**What to produce**
For this exercise, reproduce the entries below exactly, but only from the line containing "O 9.847 8.777 10.38" through the line containing "O 6.412 8.964 18.929", both included.

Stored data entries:
☆ ☆ ☆ ☆
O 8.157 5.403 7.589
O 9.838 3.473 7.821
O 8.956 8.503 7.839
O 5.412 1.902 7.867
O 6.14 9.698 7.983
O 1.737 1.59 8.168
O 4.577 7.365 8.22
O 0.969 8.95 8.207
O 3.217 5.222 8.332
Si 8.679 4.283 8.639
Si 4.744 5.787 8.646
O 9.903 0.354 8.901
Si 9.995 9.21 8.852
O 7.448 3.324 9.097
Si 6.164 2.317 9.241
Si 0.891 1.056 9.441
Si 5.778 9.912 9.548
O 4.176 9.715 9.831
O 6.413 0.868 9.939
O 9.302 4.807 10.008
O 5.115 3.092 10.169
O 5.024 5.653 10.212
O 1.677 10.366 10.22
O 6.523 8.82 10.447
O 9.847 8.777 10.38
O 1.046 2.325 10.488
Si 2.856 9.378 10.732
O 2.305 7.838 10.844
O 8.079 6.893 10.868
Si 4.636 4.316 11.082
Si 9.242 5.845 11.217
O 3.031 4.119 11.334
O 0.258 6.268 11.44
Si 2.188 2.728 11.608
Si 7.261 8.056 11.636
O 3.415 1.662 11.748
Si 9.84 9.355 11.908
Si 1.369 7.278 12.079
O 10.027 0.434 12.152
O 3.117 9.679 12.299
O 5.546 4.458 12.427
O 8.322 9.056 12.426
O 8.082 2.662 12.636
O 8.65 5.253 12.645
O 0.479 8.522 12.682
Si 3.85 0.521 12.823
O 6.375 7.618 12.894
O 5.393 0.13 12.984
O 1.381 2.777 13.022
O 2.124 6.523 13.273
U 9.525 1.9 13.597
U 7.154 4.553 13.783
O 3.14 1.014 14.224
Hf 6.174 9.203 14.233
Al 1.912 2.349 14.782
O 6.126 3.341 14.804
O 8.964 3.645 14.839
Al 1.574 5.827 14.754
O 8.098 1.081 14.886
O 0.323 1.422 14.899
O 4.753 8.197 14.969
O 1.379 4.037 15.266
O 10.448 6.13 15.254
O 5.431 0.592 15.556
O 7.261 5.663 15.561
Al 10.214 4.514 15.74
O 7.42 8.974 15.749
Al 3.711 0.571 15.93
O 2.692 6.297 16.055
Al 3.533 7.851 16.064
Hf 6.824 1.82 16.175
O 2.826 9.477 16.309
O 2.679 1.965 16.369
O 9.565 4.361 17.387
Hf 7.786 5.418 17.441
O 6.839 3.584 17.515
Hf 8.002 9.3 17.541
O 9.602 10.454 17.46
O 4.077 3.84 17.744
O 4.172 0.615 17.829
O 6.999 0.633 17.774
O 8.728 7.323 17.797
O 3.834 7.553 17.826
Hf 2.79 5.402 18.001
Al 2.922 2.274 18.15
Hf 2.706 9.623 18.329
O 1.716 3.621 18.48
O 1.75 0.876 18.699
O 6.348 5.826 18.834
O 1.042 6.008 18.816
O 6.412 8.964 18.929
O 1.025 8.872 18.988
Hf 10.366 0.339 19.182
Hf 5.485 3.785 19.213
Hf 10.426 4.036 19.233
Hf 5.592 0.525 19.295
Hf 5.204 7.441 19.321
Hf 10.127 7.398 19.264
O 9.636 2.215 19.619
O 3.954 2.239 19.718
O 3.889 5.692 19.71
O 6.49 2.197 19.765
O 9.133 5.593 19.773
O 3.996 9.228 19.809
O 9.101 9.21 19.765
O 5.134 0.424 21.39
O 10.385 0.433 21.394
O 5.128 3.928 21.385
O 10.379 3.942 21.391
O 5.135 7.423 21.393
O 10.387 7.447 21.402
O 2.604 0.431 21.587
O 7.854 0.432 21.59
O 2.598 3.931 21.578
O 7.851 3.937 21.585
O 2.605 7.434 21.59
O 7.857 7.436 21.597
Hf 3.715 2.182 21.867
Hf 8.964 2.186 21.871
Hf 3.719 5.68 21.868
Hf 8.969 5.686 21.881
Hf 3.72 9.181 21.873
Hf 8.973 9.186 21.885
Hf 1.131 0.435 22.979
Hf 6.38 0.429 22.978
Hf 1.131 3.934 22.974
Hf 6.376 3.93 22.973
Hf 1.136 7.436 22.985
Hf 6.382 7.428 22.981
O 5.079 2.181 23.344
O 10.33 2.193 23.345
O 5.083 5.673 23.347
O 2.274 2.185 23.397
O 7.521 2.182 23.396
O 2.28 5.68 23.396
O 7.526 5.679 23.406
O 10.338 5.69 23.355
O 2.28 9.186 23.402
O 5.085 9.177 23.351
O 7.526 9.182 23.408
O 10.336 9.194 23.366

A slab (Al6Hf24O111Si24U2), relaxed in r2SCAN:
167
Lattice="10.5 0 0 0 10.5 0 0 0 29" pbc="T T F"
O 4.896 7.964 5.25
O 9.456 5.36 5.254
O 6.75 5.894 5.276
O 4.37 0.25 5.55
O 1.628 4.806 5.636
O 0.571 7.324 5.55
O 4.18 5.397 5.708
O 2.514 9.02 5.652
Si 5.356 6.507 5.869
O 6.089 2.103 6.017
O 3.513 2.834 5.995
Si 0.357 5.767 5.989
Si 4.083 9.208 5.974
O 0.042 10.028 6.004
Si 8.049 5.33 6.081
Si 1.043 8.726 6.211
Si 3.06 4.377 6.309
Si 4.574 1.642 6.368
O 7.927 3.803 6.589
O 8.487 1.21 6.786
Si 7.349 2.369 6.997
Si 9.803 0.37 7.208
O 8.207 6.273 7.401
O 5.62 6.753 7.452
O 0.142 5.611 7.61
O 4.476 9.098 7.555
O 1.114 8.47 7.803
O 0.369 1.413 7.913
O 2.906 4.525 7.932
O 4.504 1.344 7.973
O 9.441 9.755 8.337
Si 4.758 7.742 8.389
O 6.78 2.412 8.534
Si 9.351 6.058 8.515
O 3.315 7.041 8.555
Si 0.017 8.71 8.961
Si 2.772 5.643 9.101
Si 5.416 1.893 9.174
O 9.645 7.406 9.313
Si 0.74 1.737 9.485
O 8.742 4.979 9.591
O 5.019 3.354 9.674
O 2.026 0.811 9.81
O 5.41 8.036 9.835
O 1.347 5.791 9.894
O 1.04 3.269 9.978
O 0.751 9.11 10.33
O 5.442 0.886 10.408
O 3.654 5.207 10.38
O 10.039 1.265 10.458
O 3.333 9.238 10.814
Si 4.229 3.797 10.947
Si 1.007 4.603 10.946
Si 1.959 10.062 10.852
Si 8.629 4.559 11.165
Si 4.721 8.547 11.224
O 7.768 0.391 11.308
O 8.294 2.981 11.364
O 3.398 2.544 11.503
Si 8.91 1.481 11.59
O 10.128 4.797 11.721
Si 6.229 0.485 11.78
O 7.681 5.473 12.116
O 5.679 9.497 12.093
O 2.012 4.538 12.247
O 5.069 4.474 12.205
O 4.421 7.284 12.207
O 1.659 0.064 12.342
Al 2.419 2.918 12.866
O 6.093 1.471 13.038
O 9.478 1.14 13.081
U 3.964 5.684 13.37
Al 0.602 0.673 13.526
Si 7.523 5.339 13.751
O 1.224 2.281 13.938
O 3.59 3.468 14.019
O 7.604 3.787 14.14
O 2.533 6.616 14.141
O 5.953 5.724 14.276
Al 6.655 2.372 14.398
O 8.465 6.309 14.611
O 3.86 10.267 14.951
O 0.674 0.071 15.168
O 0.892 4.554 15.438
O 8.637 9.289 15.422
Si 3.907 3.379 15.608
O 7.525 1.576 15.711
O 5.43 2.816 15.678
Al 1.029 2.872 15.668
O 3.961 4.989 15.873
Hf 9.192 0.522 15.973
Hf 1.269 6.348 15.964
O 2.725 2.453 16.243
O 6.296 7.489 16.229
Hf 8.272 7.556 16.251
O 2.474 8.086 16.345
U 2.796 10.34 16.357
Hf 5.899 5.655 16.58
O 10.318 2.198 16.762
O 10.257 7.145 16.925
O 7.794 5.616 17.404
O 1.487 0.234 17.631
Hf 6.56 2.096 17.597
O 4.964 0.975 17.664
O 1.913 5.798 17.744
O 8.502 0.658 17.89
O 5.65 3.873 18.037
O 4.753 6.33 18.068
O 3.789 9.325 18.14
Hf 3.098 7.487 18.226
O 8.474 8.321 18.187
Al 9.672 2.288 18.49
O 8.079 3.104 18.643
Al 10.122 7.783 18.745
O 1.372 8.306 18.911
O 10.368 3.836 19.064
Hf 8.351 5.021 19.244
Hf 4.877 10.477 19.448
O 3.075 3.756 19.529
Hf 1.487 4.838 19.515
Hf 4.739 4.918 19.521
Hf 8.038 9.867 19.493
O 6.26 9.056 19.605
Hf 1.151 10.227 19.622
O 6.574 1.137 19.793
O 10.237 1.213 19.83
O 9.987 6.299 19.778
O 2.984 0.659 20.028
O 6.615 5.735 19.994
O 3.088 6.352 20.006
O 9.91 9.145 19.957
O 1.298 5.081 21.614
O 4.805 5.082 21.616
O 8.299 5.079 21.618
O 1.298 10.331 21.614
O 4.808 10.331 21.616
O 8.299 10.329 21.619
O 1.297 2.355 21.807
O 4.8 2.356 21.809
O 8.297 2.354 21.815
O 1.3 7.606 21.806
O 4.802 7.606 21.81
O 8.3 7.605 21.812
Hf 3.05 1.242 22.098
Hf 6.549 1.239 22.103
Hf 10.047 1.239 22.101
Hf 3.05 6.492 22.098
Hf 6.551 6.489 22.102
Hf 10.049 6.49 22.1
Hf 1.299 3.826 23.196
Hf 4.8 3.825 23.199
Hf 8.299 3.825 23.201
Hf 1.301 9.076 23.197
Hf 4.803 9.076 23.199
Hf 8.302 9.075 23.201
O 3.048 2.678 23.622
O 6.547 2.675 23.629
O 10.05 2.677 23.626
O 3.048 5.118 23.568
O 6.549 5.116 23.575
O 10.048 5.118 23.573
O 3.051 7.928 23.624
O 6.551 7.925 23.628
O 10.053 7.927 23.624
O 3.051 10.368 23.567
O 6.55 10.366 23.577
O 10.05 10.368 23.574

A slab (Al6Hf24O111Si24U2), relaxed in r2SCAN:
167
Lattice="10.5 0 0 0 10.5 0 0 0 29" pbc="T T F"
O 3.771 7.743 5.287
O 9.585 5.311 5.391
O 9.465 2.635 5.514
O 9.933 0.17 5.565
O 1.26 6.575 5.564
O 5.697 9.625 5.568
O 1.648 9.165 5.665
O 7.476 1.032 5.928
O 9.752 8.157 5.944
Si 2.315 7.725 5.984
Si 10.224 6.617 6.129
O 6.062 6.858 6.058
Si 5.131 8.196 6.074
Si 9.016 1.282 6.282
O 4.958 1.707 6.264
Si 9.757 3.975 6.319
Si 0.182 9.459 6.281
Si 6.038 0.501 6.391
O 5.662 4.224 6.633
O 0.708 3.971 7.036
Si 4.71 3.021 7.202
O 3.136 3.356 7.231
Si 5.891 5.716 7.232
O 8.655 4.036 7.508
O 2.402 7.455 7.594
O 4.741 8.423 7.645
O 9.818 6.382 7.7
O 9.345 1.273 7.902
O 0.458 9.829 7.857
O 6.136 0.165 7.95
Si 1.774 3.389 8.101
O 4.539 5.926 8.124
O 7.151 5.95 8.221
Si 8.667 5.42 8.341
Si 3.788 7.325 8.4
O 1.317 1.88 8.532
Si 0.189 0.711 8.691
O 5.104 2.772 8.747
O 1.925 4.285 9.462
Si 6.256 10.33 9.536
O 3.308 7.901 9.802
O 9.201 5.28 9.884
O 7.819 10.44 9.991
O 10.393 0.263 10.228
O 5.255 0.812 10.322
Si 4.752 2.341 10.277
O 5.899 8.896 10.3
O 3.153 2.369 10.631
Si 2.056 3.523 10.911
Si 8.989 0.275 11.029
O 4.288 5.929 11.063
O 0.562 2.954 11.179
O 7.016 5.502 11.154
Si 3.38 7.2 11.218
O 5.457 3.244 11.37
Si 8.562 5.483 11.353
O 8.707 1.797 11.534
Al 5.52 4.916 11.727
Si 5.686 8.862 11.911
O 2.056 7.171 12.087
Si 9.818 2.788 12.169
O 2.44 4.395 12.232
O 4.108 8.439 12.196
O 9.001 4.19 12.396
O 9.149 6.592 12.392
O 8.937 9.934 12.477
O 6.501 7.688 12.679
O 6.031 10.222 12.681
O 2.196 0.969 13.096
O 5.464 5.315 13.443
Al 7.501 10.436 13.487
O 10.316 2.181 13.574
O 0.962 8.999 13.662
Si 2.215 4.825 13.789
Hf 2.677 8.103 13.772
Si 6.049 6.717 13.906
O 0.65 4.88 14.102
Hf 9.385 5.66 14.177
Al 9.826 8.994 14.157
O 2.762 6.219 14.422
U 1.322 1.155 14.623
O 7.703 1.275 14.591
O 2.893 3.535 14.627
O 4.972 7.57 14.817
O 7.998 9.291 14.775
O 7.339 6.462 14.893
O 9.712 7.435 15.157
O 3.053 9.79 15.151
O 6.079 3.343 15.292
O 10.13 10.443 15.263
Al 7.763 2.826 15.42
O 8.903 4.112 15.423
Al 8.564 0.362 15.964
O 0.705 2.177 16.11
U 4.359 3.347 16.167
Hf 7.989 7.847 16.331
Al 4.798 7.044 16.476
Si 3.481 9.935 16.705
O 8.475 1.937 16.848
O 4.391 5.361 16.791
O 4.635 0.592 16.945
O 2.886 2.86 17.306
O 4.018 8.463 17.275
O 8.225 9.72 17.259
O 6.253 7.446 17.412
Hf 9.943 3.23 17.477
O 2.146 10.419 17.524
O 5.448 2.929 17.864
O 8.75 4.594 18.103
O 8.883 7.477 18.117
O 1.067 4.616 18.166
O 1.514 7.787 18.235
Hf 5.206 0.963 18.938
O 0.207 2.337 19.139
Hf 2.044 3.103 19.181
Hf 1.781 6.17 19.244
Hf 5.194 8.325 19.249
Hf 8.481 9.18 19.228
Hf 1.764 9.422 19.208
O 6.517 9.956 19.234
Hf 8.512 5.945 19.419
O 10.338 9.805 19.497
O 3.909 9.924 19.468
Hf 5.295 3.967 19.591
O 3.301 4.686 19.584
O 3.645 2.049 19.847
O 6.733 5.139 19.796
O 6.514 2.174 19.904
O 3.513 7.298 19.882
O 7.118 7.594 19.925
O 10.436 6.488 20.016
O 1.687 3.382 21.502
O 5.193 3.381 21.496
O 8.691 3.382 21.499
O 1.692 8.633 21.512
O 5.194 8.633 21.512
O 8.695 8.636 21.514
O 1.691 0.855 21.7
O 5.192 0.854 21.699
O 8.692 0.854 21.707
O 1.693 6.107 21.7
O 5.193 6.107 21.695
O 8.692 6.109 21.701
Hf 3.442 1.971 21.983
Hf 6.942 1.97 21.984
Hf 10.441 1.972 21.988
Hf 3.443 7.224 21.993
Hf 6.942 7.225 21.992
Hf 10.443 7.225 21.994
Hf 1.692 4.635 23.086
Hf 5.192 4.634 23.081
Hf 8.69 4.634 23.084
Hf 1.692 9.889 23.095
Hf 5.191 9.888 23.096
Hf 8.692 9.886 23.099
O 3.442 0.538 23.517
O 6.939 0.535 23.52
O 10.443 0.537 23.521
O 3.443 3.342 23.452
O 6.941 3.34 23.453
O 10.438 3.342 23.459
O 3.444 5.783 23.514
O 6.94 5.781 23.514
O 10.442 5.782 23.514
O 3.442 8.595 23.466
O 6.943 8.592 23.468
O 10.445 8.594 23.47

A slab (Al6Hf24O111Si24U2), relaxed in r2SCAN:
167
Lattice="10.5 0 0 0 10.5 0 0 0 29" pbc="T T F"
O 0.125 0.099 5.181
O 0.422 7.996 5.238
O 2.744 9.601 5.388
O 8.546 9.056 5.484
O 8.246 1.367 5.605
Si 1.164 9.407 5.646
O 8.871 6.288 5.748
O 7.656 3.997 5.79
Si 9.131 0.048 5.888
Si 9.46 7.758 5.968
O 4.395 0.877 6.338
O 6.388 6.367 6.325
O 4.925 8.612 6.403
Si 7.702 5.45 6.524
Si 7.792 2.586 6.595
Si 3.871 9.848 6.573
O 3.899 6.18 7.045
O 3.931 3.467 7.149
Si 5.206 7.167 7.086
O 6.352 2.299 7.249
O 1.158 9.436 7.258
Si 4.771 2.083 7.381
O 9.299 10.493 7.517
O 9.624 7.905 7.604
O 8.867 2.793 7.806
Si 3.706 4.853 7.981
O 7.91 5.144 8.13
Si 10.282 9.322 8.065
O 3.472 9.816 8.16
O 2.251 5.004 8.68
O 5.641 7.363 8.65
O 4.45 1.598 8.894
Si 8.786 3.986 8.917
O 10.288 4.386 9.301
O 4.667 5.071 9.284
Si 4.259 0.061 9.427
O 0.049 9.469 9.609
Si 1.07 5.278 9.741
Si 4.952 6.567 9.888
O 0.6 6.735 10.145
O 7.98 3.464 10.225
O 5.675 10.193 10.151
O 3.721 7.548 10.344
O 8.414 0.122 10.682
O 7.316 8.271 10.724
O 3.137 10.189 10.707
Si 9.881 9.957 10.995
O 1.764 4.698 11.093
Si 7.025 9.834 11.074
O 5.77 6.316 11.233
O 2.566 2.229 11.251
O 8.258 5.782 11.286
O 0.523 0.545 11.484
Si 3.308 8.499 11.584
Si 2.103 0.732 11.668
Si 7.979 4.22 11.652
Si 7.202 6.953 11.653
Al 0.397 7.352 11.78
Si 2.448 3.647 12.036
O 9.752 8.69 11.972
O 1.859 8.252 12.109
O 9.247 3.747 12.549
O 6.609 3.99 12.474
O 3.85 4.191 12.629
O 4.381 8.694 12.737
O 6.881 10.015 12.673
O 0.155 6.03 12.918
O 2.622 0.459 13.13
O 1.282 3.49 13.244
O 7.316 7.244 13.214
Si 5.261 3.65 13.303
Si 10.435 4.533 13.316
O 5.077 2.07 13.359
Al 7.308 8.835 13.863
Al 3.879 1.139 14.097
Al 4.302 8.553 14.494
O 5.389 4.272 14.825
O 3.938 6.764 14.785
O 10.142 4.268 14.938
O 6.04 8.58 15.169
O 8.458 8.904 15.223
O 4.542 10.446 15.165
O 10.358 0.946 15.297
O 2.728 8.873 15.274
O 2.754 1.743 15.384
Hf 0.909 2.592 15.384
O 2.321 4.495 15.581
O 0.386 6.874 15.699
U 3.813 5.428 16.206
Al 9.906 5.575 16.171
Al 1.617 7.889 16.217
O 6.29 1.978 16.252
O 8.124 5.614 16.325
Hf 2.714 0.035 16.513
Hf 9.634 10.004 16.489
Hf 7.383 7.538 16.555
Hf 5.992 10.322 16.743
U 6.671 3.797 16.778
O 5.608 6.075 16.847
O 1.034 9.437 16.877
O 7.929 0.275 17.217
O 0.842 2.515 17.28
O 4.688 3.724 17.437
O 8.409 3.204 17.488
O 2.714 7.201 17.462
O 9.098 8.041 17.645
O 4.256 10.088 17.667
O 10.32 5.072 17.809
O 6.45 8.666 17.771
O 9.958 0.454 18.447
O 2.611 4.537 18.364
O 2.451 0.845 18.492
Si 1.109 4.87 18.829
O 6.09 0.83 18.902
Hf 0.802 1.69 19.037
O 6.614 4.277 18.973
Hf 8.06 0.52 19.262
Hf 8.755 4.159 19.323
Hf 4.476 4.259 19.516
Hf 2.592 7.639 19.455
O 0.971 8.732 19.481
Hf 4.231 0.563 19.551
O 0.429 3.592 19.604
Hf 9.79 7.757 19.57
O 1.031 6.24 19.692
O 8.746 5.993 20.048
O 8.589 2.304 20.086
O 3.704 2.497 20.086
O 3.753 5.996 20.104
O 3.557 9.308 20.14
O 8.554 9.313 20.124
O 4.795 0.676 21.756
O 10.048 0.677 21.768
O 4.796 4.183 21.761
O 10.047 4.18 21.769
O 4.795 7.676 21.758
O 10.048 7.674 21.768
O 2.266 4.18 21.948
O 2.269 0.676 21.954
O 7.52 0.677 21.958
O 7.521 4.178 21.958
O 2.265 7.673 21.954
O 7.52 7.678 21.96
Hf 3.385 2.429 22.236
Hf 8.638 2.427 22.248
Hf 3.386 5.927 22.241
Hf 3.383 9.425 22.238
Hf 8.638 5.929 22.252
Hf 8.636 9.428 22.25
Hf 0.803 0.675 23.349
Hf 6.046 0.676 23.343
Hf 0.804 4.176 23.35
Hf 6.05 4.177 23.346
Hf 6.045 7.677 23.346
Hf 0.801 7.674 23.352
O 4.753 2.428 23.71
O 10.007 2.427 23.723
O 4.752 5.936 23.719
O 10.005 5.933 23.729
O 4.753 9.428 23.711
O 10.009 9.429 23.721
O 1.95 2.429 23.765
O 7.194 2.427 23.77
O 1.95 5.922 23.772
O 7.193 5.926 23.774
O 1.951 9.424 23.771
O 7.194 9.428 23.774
☆ ☆ ☆ ☆
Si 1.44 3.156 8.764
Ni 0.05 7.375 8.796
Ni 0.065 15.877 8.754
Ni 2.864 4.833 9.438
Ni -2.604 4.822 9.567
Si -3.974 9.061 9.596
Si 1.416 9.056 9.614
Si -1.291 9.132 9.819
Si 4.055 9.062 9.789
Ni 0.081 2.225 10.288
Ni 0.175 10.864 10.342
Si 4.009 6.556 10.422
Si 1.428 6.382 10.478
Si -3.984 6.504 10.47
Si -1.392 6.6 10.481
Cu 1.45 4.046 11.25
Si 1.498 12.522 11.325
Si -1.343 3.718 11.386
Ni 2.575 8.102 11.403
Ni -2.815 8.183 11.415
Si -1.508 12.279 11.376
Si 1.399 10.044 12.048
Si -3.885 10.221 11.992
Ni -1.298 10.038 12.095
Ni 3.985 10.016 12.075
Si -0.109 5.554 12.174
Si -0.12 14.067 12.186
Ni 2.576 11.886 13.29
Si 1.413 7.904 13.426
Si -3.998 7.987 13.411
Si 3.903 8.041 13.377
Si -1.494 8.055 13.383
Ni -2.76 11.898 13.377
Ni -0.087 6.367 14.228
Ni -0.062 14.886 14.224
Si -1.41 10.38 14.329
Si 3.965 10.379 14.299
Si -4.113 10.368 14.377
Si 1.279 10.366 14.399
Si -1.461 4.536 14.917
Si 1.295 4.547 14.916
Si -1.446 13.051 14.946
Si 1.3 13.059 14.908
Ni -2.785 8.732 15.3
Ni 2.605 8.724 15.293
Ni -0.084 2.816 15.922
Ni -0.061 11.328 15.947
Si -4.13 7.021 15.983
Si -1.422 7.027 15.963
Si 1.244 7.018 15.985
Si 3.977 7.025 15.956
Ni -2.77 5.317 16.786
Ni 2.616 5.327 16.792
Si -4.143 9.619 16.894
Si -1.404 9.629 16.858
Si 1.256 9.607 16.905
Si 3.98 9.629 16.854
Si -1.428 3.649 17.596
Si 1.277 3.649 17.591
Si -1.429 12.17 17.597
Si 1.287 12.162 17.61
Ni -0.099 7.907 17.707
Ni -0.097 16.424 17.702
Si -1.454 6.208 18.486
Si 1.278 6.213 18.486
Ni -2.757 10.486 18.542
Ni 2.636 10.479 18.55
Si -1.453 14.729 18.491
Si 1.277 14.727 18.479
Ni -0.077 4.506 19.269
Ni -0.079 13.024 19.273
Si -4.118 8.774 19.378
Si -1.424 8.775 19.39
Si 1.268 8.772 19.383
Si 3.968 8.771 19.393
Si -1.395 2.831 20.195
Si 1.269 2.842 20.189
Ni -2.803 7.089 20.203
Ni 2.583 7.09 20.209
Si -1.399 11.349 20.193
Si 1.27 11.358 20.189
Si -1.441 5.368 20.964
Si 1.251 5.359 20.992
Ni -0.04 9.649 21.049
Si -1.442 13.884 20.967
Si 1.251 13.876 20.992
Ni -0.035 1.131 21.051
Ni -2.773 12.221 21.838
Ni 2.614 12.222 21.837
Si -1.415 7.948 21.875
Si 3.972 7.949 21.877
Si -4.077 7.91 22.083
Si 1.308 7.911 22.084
☆ ☆ ☆ ☆
**Exercise output**
O 9.847 8.777 10.38
O 1.046 2.325 10.488
Si 2.856 9.378 10.732
O 2.305 7.838 10.844
O 8.079 6.893 10.868
Si 4.636 4.316 11.082
Si 9.242 5.845 11.217
O 3.031 4.119 11.334
O 0.258 6.268 11.44
Si 2.188 2.728 11.608
Si 7.261 8.056 11.636
O 3.415 1.662 11.748
Si 9.84 9.355 11.908
Si 1.369 7.278 12.079
O 10.027 0.434 12.152
O 3.117 9.679 12.299
O 5.546 4.458 12.427
O 8.322 9.056 12.426
O 8.082 2.662 12.636
O 8.65 5.253 12.645
O 0.479 8.522 12.682
Si 3.85 0.521 12.823
O 6.375 7.618 12.894
O 5.393 0.13 12.984
O 1.381 2.777 13.022
O 2.124 6.523 13.273
U 9.525 1.9 13.597
U 7.154 4.553 13.783
O 3.14 1.014 14.224
Hf 6.174 9.203 14.233
Al 1.912 2.349 14.782
O 6.126 3.341 14.804
O 8.964 3.645 14.839
Al 1.574 5.827 14.754
O 8.098 1.081 14.886
O 0.323 1.422 14.899
O 4.753 8.197 14.969
O 1.379 4.037 15.266
O 10.448 6.13 15.254
O 5.431 0.592 15.556
O 7.261 5.663 15.561
Al 10.214 4.514 15.74
O 7.42 8.974 15.749
Al 3.711 0.571 15.93
O 2.692 6.297 16.055
Al 3.533 7.851 16.064
Hf 6.824 1.82 16.175
O 2.826 9.477 16.309
O 2.679 1.965 16.369
O 9.565 4.361 17.387
Hf 7.786 5.418 17.441
O 6.839 3.584 17.515
Hf 8.002 9.3 17.541
O 9.602 10.454 17.46
O 4.077 3.84 17.744
O 4.172 0.615 17.829
O 6.999 0.633 17.774
O 8.728 7.323 17.797
O 3.834 7.553 17.826
Hf 2.79 5.402 18.001
Al 2.922 2.274 18.15
Hf 2.706 9.623 18.329
O 1.716 3.621 18.48
O 1.75 0.876 18.699
O 6.348 5.826 18.834
O 1.042 6.008 18.816
O 6.412 8.964 18.929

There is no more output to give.